#### Directions
Here is a block of entries. Write out its lines exactly, from the first through the one containing "A: The work of separation is 2.7 J/m².".

#### Listed entries
Estimated by a model fitted to DFT

Q: What does surrogate r2SCAN+rVV10 give for the C (0001) (P6$_3$/mmc)/Ti$_2$AlC (0001) (P6$_3$/mmc) interface?
A: The work of separation is 2.7 J/m².

Task: estimate the surrogate r2SCAN+rVV10 result for Ca(001) on Ni2Si(210) (Co2Si structure) (remark: this method has passed no lab check, and failed one on pairs that react).
Answer: work of separation 2.31 J/m²

Task: estimate the surrogate r2SCAN+rVV10 result for Pm-3m PdCu3(100) on Pnma Sn2S3(001) (remark: this method failed a lab check: work of separation).
Answer: work of separation 1.55 J/m²

Task: estimate the surrogate r2SCAN+rVV10 result for the K$_2$O (111) (Fm-3m)/KErTe$_2$ (0001) (R-3m) interface.
Answer: work of separation 0.64 J/m²

Task: estimate the surrogate r2SCAN+rVV10 result for the Zr$_2$N$_2$S (0001) (P6$_3$/mmc)/MgO$_2$H$_2$ (0001) (P-3m1) interface.
Answer: work of separation 0.64 J/m²

Task: estimate the surrogate r2SCAN+rVV10 result for the Zr (10-11) (P6$_3$/mmc)/LaSF (001) (P4/nmm) interface (remark: this method failed a lab check: work of separation).
Answer: work of separation 2.07 J/m²

Task: estimate the surrogate r2SCAN+rVV10 result for the Li$_2$ZrF$_6$ (10-10) (P-31m)/Mg$_4$Ta$_2$O$_9$ (0001) (P-3c1) interface.
Answer: work of separation 0.87 J/m²

Task: estimate the surrogate r2SCAN+rVV10 result for the SrNb$_4$O$_6$ (001) (P4/mmm)/Cu$_2$CdSiTe$_4$ (001) (I-42m) interface (remark: this method failed a lab check: work of separation).
Answer: work of separation 1.06 J/m²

Surrogate-model predictions

[ML-estimated r2SCAN+rVV10] hexagonal NbN(10-12)/tetragonal BaTiO3(110) (remark: this method failed a lab check: work of separation): W_sep = 2.98 J/m2
[ML-estimated r2SCAN+rVV10] Fd-3m LaRu2(111) on Fddd TiSi2(001): W_sep = 2.89 J/m2
[ML-estimated r2SCAN+rVV10] tetragonal VNi3(001)/monoclinic ZnV2O6(10-1) (remark: this method failed a lab check: work of separation): W_sep = 2.75 J/m2
[ML-estimated r2SCAN+rVV10] cubic GaAs(100)/orthorhombic KNbO3(100): W_sep = 0.73 J/m2
[ML-estimated r2SCAN+rVV10] α-V2C(110)/rocksaline MgMoN2(0001) (remark: this method failed a lab check: work of separation): W_sep = 2.54 J/m2
[ML-estimated r2SCAN+rVV10] cubic Nb3Pt(110)/delafossite PtCoO2(0001): W_sep = 6.62 J/m2
[ML-estimated r2SCAN+rVV10] P63/mmc Lu(10-10) on Fm-3m BaSe(100) (remark: this method failed a lab check: work of separation): W_sep = 0.9 J/m2
[ML-estimated r2SCAN+rVV10] fluorite CaF2(110)/orthorhombic GdAlO3(001): W_sep = 1.55 J/m2
[ML-estimated r2SCAN+rVV10] P63/mmc Ta2GaC(0001) on F-43m GaP(110) (remark: this method failed a lab check: work of separation): W_sep = 3.3 J/m2
[ML-estimated r2SCAN+rVV10] P-3m1 Pr2O2Se(01-11) on R-3m RbTmS2(10-11): W_sep = 0.8 J/m2
[ML-estimated r2SCAN+rVV10] orthorhombic PtGe2(110)/rhombohedral RbDyO2(0001) (remark: this method failed a lab check: work of separation): W_sep = 0.41 J/m2
[ML-estimated r2SCAN+rVV10] Tl(0001) deposited on orthorhombic perovskite-structured LaGaO3(100) (remark: this method failed a lab check: a work of adhesion's change between two substrates): W_sep = 0.62 J/m2
[ML-estimated r2SCAN+rVV10] W(110) deposited on B-type pentoxide-structured Ta2O5(110) (remark: this method failed a lab check: a work of adhesion's change between two substrates): W_sep = 1.65 J/m2
[ML-estimated r2SCAN+rVV10] cubic Ca(100)/tetragonal BaTiO3(110) (remark: this method failed a lab check: work of separation): W_sep = 1.73 J/m2
[ML-estimated r2SCAN+rVV10] Ag(111) on Si3N4(10−10) (α-silicon nitride structure) (remark: this method failed its lab check): W_sep = 1.33 J/m2
[ML-estimated r2SCAN+rVV10] C40 NbGe2(0001)/cubic BaMoO3(111): W_sep = 2.91 J/m2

Estimated by a model fitted to DFT

hexagonal AlB$_{2}$(0001) on tetragonal TiAlN$_{2}$(001) [rock salt (100)] by surrogate r²SCAN+rVV10 => work of separation 2.8 J m⁻²
P-3m1 Ti2O(01-11) on I-42d CuBS2(110) by surrogate r²SCAN+rVV10 (remark: this method failed a lab check: work of separation) => work of separation 2.1 J m⁻²
fcc Cu(100) on L12 NbRh$_{3}$(100) by surrogate r²SCAN+rVV10 => work of separation 3.82 J m⁻²
hexagonal NbN(10-11) on tetragonal Ni$_{2}$B(101) by surrogate r²SCAN+rVV10 => work of separation 4.06 J m⁻²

Surrogate-model predictions

HfO2 (space group Pca21), Nb on Hf's site next to a vacancy of O by ML-hybrid DFT (HSE06) (remark: shallow levels aren't counted) => (3-/4-) thermodynamic transition level above the valence band edge 5.62 eV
Every entry in this file is a machine-learned estimate of what the listed functional would return, not a calculated or measured result. Some random noise has been added.

Our ML-r2SCAN+rVV10 estimate of the work of adhesion (energy per area to part the interface into relaxed surfaces, leaving the impurity where the energy is lower) for a layer of Mo (110) on a substrate of Mo2C (101) with H at a dose of 5.9e14 cm^-2 sandwiched between them (remark: this method has passed no lab check, and failed one on pairs that react) is about 3.77 J/m^2.
Q: What is the ML-r2SCAN segregation energy (energy change on moving the dopant from inside the semiconductor to its most stable interface site) for the Fe interstitial sitting between the Sn film and the Si (001) surface (remark: an idealized interface)? A: -1.09 eV.
ML-HSE06 puts the pairing energy (neutral pair from neutral constituents, energy released on pairing) for a vacancy of P next to Hf on In's site in zinc-blende InP (F-43m) at 0.3 eV.
Our ML-HSE06 estimate of the binding energy (positive if they attract) (between neutral defects) for a complex of an Al interstitial defect and a Br substitutional (Al(i)–Br(Ge)) in α-Ge is about 3.31 eV.
In ML-HSE06, the pairing energy (positive means attraction) for neutral pair from neutral constituents associated with a pair made of Te at the O position and F at the O position (Te_O–F_O) in monoclinic zirconium oxide (#14) is -0.01 eV.
Our ML-r2SCAN estimate of the work of separation for the Ru (0001)/Ga-terminated Ti2GaC (0001) boundary decorated with 5.3e14 atoms/cm² of B (remark: not checked against measurements) is 3.5 J/m^2.
For the N-on-Si substitution located at the Si (001)/amorphous In0.9P0.1O1.6 boundary (remark: an idealized interface; a learned potential made the glass), the segregation energy per dopant atom at the ML-r2SCAN level of theory is about -1.95 eV.
The short answer is that the ML-r2SCAN segregation energy (negative when the best interface site is more stable than a site inside the semiconductor) for substitutional Sb on the Si site at the interface of Ga on SiGe (001) (remark: an idealized interface) is -1.7 eV.
Surrogate-model predictions

| crystal | symmetry | system | functional | remark | result |
|---|---|---|---|---|---|
| θ-Al2O3 | - | C_O substitutional defect as a nearest neighbour of N occupying one O site | ML-HSE06 | - | binding energy when E_F lies at the conduction band's bottom -0.67 eV |
| wurtzite GaN | - | nearest-neighbor pair of a H atom at an interstitial site and Hf substituting for Ga | ML-estimated HSE06 | shallow levels aren't counted | +2/0 charge-state transition energy above the VBM 2.1 eV |
| baddeleyite-type HfO2 | - | N_O-Sn_Hf complex | estimated HSE06 | shallow levels aren't counted | transition level for +5/+4 relative to the VBM 0.57 eV |
| α-quartz SiO2 | - | complex of Na on the Si site and Sc substituting for Si | estimated HSE06 | - | reaction energy gain for Na_Si(-3) + Sc_Si(-1) → Na_Si–Sc_Si(-4) -1.87 eV |
| diamond-cubic Ge | Fd-3m | 1NN complex of a single Au atom replacing Ge with P on the Ge sublattice | surrogate HSE06 | shallow levels aren't counted | E(0/-1) − E_VBM 0.44 eV |
| diamond | - | As on C's site next to interstitial Cu | ML-predicted HSE06 | shallow levels aren't counted | transition level above valence band (+1/0) 2.68 eV |
| Hf0.5Zr0.5O2 in hafnia's polar orthorhombic form, with Hf and Zr in alternate (001) planes | - | Sc at a site normally held by Zr and one Ag atom in place of a host Zr atom on neighbouring sites | ML-predicted HSE06 | - | pair binding energy for a Fermi level at mid-gap -0.33 eV |
| zinc-blende AlAs | - | interstitial Nb atoms in charge state +4 | ML-predicted r2SCAN | - | long-range migration barrier 2.01 eV |
| monoclinic ZrO2 | - | first-neighbour pair formed by the Mg-on-Zr substitution and one Na atom in place of a host Zr atom | ML-estimated HSE06 | shallow levels aren't counted | ε(-1/-3) − E_V 1.64 eV |
| c-Si | - | interstitial Co next to interstitial F | ML-estimated HSE06 | - | binding energy (positive if they attract) (between neutral defects) 1.57 eV |
| wurtzite AlN | - | single Na atom replacing Al immediately neighbouring As on the N sublattice | ML-predicted HSE06 | shallow levels aren't counted | location of ε(0/-1) above the valence band edge 2.25 eV |
| MoS2 | - | Be interstitial carrying total charge 0, bulk 2H | surrogate r2SCAN | - | migration barrier 1.01 eV |
| zinc-blende SiGe | F-43m | Zn at a site normally held by Si adjacent to the Sn-on-Ge substitution, an ordered alloy | ML-estimated HSE06 | shallow levels aren't counted | energy of the -1/-2 transition below the conduction band bottom 0.58 eV |
| CuAu-type InGaAs2 | - | Si on Ga's site next to Zr on In's site, an ordered alloy | surrogate HSE06 | - | binding energy in the neutral charge state -0.27 eV |
| 4H-SiC | - | Ta_i in charge state +4 | ML-predicted r2SCAN | - | kinetic barrier to long-range diffusion 2.06 eV |
| cubic GaAs | - | P_Ga-Te_As pair | estimated HSE06 | - | binding energy for P_Ga(+2) + Te_As(+1) → P_Ga–Te_As(+3) -0.96 eV |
Machine-learning estimates, not calculations

Within ML-estimated HSE06, B occupying one Hf site with an interstitial H atom as its nearest neighbour in monoclinic HfO2 is found to have a binding energy, neutral complex from neutral partners of 5.82 eV. The V_Si-Cl_i complex in 4H-SiC (P63mc) was studied in surrogate HSE06, where its binding energy of the neutral pair equals 5.77 eV.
Every entry in this file is a machine-learned estimate of what the listed functional would return, not a calculated or measured result. Some random noise has been added.

Estimated interfacial work of separation (both surfaces relaxed, impurity retained by the one that binds it more strongly) for Ag(111) on C49-type TiSi₂(001) with 2.8e14 atoms/cm² of F where the two meet (remark: not checked against measurements) (ML-predicted r²SCAN): 1.0 J/m².
The short answer is that the ML-predicted r²SCAN interfacial work of separation for the Ag(111)/RuO₂(110) stack with 4.3 atoms/nm² of Si between the layers (remark: not checked against measurements) is 0.7 J/m².
For the Mo(110)/Ta₃N₅(110) junction incorporating 0.38 ML of Cl (remark: this method failed its lab check), we find the ML-predicted r2SCAN+rVV10 relaxed film-substrate work of separation to be 0.3 J/m².
Here the work of separation for the Ga(010)/Nb₂O₅(111) boundary decorated with C at a dose of 1.3e15 cm^-2 (remark: this method failed a lab check: a work of adhesion's change between two substrates) is given by ML-predicted r2SCAN+rVV10 as 0.6 J/m².
With exchange and correlation described by ML-predicted r²SCAN, the relaxed separation energy per unit area for Zr(0001) deposited over 5.1e14 atoms/cm² of N on Sc₂O₃(110) (remark: not checked against measurements) is about 2.2 J/m².

Machine-learning estimates, not calculations

Within ML-estimated r²SCAN+rVV10, tetragonal FePt(001)/trigonal Pr<sub>2</sub>O<sub>2</sub>S(01-11) (remark: this method failed a lab check: work of separation) is found to have an interface separation energy of 1.9 J/m2. Within ML-estimated r²SCAN+rVV10, fcc Al(100)/cubic RhSi(100) is found to have an interface separation energy of 2.5 J/m2.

Calculated results with some random noise added

Interstitial Cl diffusion in corundum Al2O3 (-1 charge state) was studied in approximate HSE06 (remark: In r2SCAN a form with the displaced host atom further from the guest, or the host further rearranged, lies up to 0.2 eV below the lowest compact form; The r2SCAN search in 270 sites also met a path whose top is at only about 0.8 eV), where its 3D migration energy barrier E_m equals 1.21 eV.
Within approximate r²SCAN, P migration by the interstitial mechanism in SiO2 in P3221 (α-quartz, charge +1) (remark: The lowest form's or the saddle's largest moves, in the smaller cell and then in HSE06, add up to over 0.8 Å, so HSE06's value is less sure) is found to have a migration barrier along [0 0 1] of 1.1 eV.
Within approximate HSE06, interstitial Zr diffusion in bixbyite Sc2O3 (+4 charge state) is found to have a 3D migration energy barrier E_m of 2.47 eV.
Within approximate HSE06, interstitial Ar diffusion in AlAs (neutral) is found to have a 3D migration energy barrier E_m of 0.97 eV.
Vacancy-assisted diffusion of substitutional Be on In sites in bixbyite In2O3 (-4 charge state) was studied in approximate r²SCAN (remark: The guest and the vacancy have formal charges of one sign, so they may repel, and be kept together only by the definition), where its 3D migration energy barrier E_m equals 1.71 eV.
Ru migration by the interstitial mechanism in MoS2 in P63/mmc (bulk 2H, charge 0) was studied in approximate r²SCAN (remark: At the highest saddle the closed shell isn't the lowest electronic state; If the spin changes on the way, to 2 unpaired electrons, the barrier in r2SCAN could be as low as 0.87 eV; If the spin changes on the way, to 2 unpaired electrons, the barrier in HSE06 could be as low as 0.78 eV), where its energy barrier for migration within the (0 0 1) plane equals 0.97 eV.
Ru migration by the interstitial mechanism in ZnO in P63mc (wurtzite, charge +2) was studied in approximate r²SCAN (remark: At the highest saddle the closed shell isn't the lowest electronic state; If the spin changes on the way, to 4 unpaired electrons, the barrier in r2SCAN in the smaller cell could be as low as 1.13 eV; If the spin changes on the way, to 2 unpaired electrons, the barrier in r2SCAN could be as low as 1.01 eV; If the spin changes on the way, to 2 unpaired electrons, the barrier in HSE06 could be as low as 1.35 eV), where its energy barrier for migration within the (0 0 1) plane equals 1.58 eV.
Interstitial B diffusion in rhombohedral AlLaO3 (+3 charge state) was studied in approximate r²SCAN, where its energy barrier for migration within the (0 0 1) plane equals 1.81 eV.
Within approximate r²SCAN, interstitial He diffusion in β-Ga2O3 (neutral) is found to have a migration barrier along [0 1 0] of 0.37 eV.
Within approximate r²SCAN, interstitial Na diffusion in ordered crystalline ZnGaInO4 (+1 charge state) is found to have a migration barrier along [0 1 0] of 0.46 eV.
Interstitial vanadium diffusion in zircon-type HfSiO4 (+2 charge state, unpaired electrons: 3) was studied in approximate r²SCAN, where its migration barrier along [0 0 1] equals 1.36 eV.
Within approximate r²SCAN, vacancy-assisted diffusion of substitutional Al on Zr sites in tetragonal ZrO2 (-5 charge state) (remark: The guest and the vacancy have formal charges of one sign, so they may repel, and be kept together only by the definition; With this defect the whole of the smaller supercell can distort from the tetragonal structure, and fall in r2SCAN by 0.8 eV; The lowest form's or the saddle's largest moves, in the smaller cell and then in HSE06, add up to over 0.8 Å, so HSE06's value is less sure) is found to have a migration barrier along [0 0 1] of 2.73 eV.
Cl migration by the interstitial mechanism in BN in F-43m (zinc-blende, charge +1) was studied in approximate r²SCAN, where its 3D migration energy barrier E_m equals 3.2 eV.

Estimated by a model fitted to DFT

ML-estimated hybrid DFT (HSE06) run on m-hafnium(IV) oxide, hafnium-site sodium neighboring hafnium-site niobium (remark: shallow levels aren't counted) finished: transition level above valence band (+1/0) = 0.66 eV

Estimated by a model fitted to DFT

Formula	Method	Remark	Work of separation [J/m²]
cubic HfW$_2$(111) on cubic CuCl(110)	ML-r2SCAN+rVV10	this method failed a lab check: work of separation	2.6
orthorhombic SrSn(111) on cubic LaRu$_2$(110)	ML-r2SCAN+rVV10	-	1.98
PbWO$_4$(101)/Ir(111) interface	ML-r2SCAN+rVV10	this method failed a lab check: a work of adhesion's change between two substrates	0.79
PbFCl-type LaSF(001) on orthorhombic BaTiO$_3$(010)	ML-r2SCAN+rVV10	-	1.39
cubic LuRh$_2$(110) on rhombohedral TlSbTe$_2$(10$\bar{1}$4)	ML-r2SCAN+rVV10	this method failed a lab check: work of separation	2.38
kagome CoSn(0001) on M-LiTa$_3$O$_8$(010)	ML-r2SCAN+rVV10	this method failed a lab check: work of separation	1.37
Fd-3m LaNi2(100) on R-3m PtCoO2(0001)	ML-r2SCAN+rVV10	-	4.88
monoclinic Lu$_2$WO$_6$(100) on cubic CuCl(100)	ML-r2SCAN+rVV10	-	1.03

Surrogate-model predictions

{"formula": "monoclinic ZrO2", "case": "K on the Zr site beside Ba on the Zr site", "xc": "surrogate HSE06", "binding energy (positive if they attract) (Ba_Zr(0) + K_Zr(-1) → Ba_Zr–K_Zr(-1)) [eV]": 1.86}
{"formula": "4H-SiC", "case": "first-neighbour pair formed by the Li interstitial and a single Cu atom replacing C", "xc": "surrogate HSE06", "binding energy of the -2 complex [eV]": 2.35}
{"formula": "zinc-blende GaAs", "case": "substitutional Al on the Ga sublattice paired with a Si atom occupying an As site", "xc": "ML-HSE06", "binding energy (positive if they attract) (Al_Ga(0) + Si_As(-1) → Al_Ga–Si_As(-1)) [eV]": -0.1}
{"formula": "wurtzite ZnO", "case": "complex of Fe on the Zn site and N substituting for O", "xc": "ML-HSE06", "pair binding energy at total charge 0 [eV]": 1.13}
{"formula": "β-Si3N4", "case": "Zr-on-Si substitution as a nearest neighbour of the Hf-on-Si substitution", "xc": "ML-predicted HSE06", "reaction energy gain for Hf_Si(-1) + Zr_Si(-1) → Hf_Si–Zr_Si(-2) [eV]": 0.43}
{"formula": "θ-Al2O3", "case": "nearest-neighbor pair of a Zr_Al substitution and a Be_Al substitution", "xc": "surrogate HSE06", "charge-neutral pair binding energy [eV]": 5.06}
{"formula": "bixbyite Sc2O3", "case": "Zr_Sc-Be_i pair", "xc": "estimated HSE06", "binding energy evaluated at mid-gap [eV]": -0.47}
{"formula": "ferroelectric orthorhombic HfO2", "case": "nearest-neighbor pair of interstitial Li and a Zr_Hf substitution", "xc": "surrogate HSE06", "binding energy (positive if they attract) (Zr_Hf(0) + Li_i(0) → Zr_Hf–Li_i(0)) [eV]": 0.29}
These calculated values have been blurred a little, so none is exact.

In the approximate HSE06 description of a defect pair of a carbon-site vacancy and substitutional oxygen on the carbon site in 4H-silicon carbide, the pairing energy (energy released on pairing) for O_C^{••} + V_C^{••} → (O_C–V_C)^{••••} is -1.47 eV.
Our approximate r2SCAN estimate of the solute energy within In0.25Ga0.75As referenced to that within GaAs for a substitutional Mn impurity (Ga or In site) at the In0.25Ga0.75As/GaAs(001) interface (sheet concentration of 1.56×10¹⁴ atoms/cm²) is about -0.32 eV.
The value we adopt for the approximate r2SCAN band offset CBM(GaP) − CBM(Si) of the GaP/Si(001) interface is about 0.32 eV.
For the Φ_Bn for ScSi on Si(111), with segregated Sb (remark: this method failed its lab check), the approximate r2SCAN with HSE06 band edges value is about 0.0 eV.
For a defect pair of interstitial copper and substitutional sulfur on the oxygen site in low quartz (silica), the metastable E_CBM - E(+/0) expected from approximate HSE06 is 1.26 eV.
With exchange and correlation described by approximate r2SCAN, the pairing energy (energy released on pairing) for Cl_O^{•} + Ta_Zr^{×} → (Cl_O–Ta_Zr)^{•} for Cl on O's site next to Ta on Zr's site in monoclinic ZrO2 (P21/c) is 0.08 eV.
The approximate r2SCAN result for the E(0/2-) - E_VBM of a defect pair of interstitial hydrogen and interstitial hydrogen in 4H-silicon carbide is 2.69 eV.
The approximate HSE06 functional places the pairing energy (energy released on pairing) for neutral pair from neutral constituents for Al on Si's site next to a vacancy of O in alpha-quartz SiO2 (P3221) at about 2.1 eV.
Approximate r2SCAN+rVV10 with HSE06 band edges | the Sc(0001)/ZrS2 monolayer junction (remark: the sheet didn't stay whole; this method failed a lab check: a barrier's change between two contacts, against spectra) | Φ_Bp | about 1.18 eV
Approximate r2SCAN metastable E(7+/6+) - E_VBM for a defect pair of substitutional germanium on the gallium site and substitutional carbon on the oxygen site in beta-gallium oxide (C2/m, No. 12) (remark: the host may rearrange around C_O–Ge_Ga(+7); C_O–Ge_Ga(+7) may not be converged): about 0.02 eV.
We report the approximate HSE06 bulk-to-interface segregation energy ΔE_seg (GaAs bulk reference) for a substitutional In impurity (Al or Ga site) at the AlAs/GaAs(001) interface (sheet concentration of 1.56×10¹⁴ atoms/cm²) as -0.03 eV.
The table lists the approximate HSE06 E(-/3-) - E_VBM for substitutional tantalum on the hafnium site in ferroelectric orthorhombic hafnium oxide (remark: some electrons of Ta_Hf(-3) may be the host's own) as about 5.69 eV.
In approximate HSE06, the pairing energy (energy released on pairing) for neutral pair from neutral constituents associated with a defect pair of interstitial hydrogen and substitutional beryllium on the indium site in indium phosphide is 2.37 eV.

These calculated values have been blurred a little, so none is exact

approximate HSE gives Ge on Al's site next to Si on Al's site in wurtzite AlN (space group P63mc) a binding energy (positive if they attract) (Fermi level at the conduction band's bottom) of 0.88 eV.

approximate HSE predicts that a nearest-neighbor Na_Zn–F_O pair in wurtzite zinc oxide (space group P6_3mc, #186) (remark: a level of Na_Zn may be missing) has a binding energy (positive if they attract) (Fermi level at the valence band's top) of 1.15 eV.

approximate HSE predicts that a nearest-neighbor S_N–S_N pair in BN (boron nitride) (space group F-43m, #216) has a binding energy (positive if they attract) (S_N(+1) + S_N(+1) → S_N–S_N(+2)) of -0.82 eV.

approximate HSE predicts that a nearest-neighbor Ta_Zr–Sc_Zr pair in m-zirconia has a binding energy (positive if they attract) (Fermi level at mid-gap) of 0.49 eV.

These notes report only estimates from a machine-learned model of what the named methods would give, not calculations or measurements. Some random noise has been added.

The ML-r2SCAN+rVV10 number for the relaxed adhesion energy (work per area to split the interface, minimized over which surface keeps the impurity) of Bi(0001) on TaN-terminated tungsten carbide-structured TaN(101̄1) with S at a dose of 3.0e14 cm^-2 where the two meet (remark: this method has passed no lab check, and failed one on pairs that react) is 0.7 J/m2.
Based on ML-r2SCAN+rVV10, the relaxed adhesion energy (work per area to split the interface, minimized over which surface keeps the impurity) for Ta₃N₅(011) coated with Cu(111), with 0.11 ML of C at the boundary (remark: this method failed its lab check) is estimated at about 1.3 J/m2.
Note that the ML-r2SCAN+rVV10 relaxed adhesion energy (work per area to split the interface, minimized over which surface keeps the impurity) for SnO₂(110) coated with Au(111), with Si at 8.2 atoms per nm² at the boundary (remark: this method failed a lab check: a work of adhesion's change between two substrates) is 2.5 J/m2.
Checked the ML-r2SCAN+rVV10 relaxed interfacial work of separation for the CuZn(110)-on-Ni₂B(101) interface carrying 0.25 ML of Zr (remark: this method has passed no lab check, and failed one on pairs that react) and got 3.0 J/m2.
The ML-r2SCAN+rVV10 number for the relaxed work of separation of the interface between Nb(110) and TiN(110) containing an amount of Mg equivalent to 0.18 ML (remark: this method has passed no lab check, and failed one on pairs that react) is 3.3 J/m2.
Our ML-DFT-r2SCAN estimate of the work of separation (relaxed separated slabs minus the joined interface, per unit area, with the impurity on its preferred side) for Ru(0001) deposited over a sheet density of 3.1e14 Al atoms per cm² on SnO₂(110) (remark: not checked against measurements) is 1.5 J/m2.
Going by ML-DFT-r2SCAN, the work of separation (relaxed separated slabs minus the joined interface, per unit area, with the impurity on its preferred side) for the Ni(111)/rock salt-structured TaN(001) interface with 11.4 F atoms per square nanometre (remark: not checked against measurements) should be 0.2 J/m2.
At the ML-DFT-r2SCAN level, the impurity-modified work of separation for Pb(111) deposited over an amount of Ti equivalent to 3/4 ML on Nb-terminated NbB₂(0001) (remark: not checked against measurements) is 2.3 J/m2.
Modelling the Au(001)/baddeleyite-structured HfO₂(111) stack with a sheet density of 4.1e14 S atoms per cm² between the layers (remark: this method failed a lab check: a work of adhesion's change between two substrates) with ML-r2SCAN+rVV10, one finds that the relaxed separation work (lower of the values for leaving the impurity on the film or on the substrate) is 0.5 J/m2.
The ML-DFT-r2SCAN data give the relaxed adhesion energy (work per area to split the interface, minimized over which surface keeps the impurity) for SrMoO₄(112) covered first with 8.4 atoms of Cl per square nanometre and then with Pt(001) (remark: not checked against measurements) as about 0.3 J/m2.
Density functional theory with ML-r2SCAN+rVV10 puts the work of separation after relaxation for In(101) deposited over 7.2 S atoms per square nanometre on Al-terminated AlB₂(0001) (remark: this method has passed no lab check, and failed one on pairs that react) at about 0.4 J/m2.
With ML-r2SCAN+rVV10, the impurity-modified work of separation for the Ta(110)/NaCl(001) interface after the addition of 0.85 ML of H (remark: this method failed a lab check: a work of adhesion's change between two substrates) is 0.5 J/m2.

Estimates for ideal, clean interfaces

Fm-3m PbTe(100) on R-3c NdAlO3(01-12) / ML-estimated r²SCAN+rVV10 / work of separation (WoS) 0.7 J m-2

#### Solution to the exercise
Estimated by a model fitted to DFT

Q: What does surrogate r2SCAN+rVV10 give for the C (0001) (P6$_3$/mmc)/Ti$_2$AlC (0001) (P6$_3$/mmc) interface?
A: The work of separation is 2.7 J/m².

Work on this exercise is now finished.